Exercise: I'd like the line containing "[GGA-PBEsol] cubic BaNbO3, aluminum" and every line below it, to the end of the material, repeated exactly and with nothing else.
** Dataset section follows **
DFT results

[GGA-PBEsol] cubic BaNbO3, aluminum substituting for niobium, 1 out of 7: mean density of states in a window of roughly ±0.4 eV centred on E_F = 0.214 states/eV per atom
[GGA-PBEsol] CuSn2 (Pnma), (001) surface, 11.7 Å film (remark: doubtful): mean density of states in a window of roughly ±0.2 eV centred on E_F = 0.478 states/eV per atom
** End of Dataset section **
Response area:
[GGA-PBEsol] cubic BaNbO3, aluminum substituting for niobium, 1 out of 7: mean density of states in a window of roughly ±0.4 eV centred on E_F = 0.214 states/eV per atom
[GGA-PBEsol] CuSn2 (Pnma), (001) surface, 11.7 Å film (remark: doubtful): mean density of states in a window of roughly ±0.2 eV centred on E_F = 0.478 states/eV per atom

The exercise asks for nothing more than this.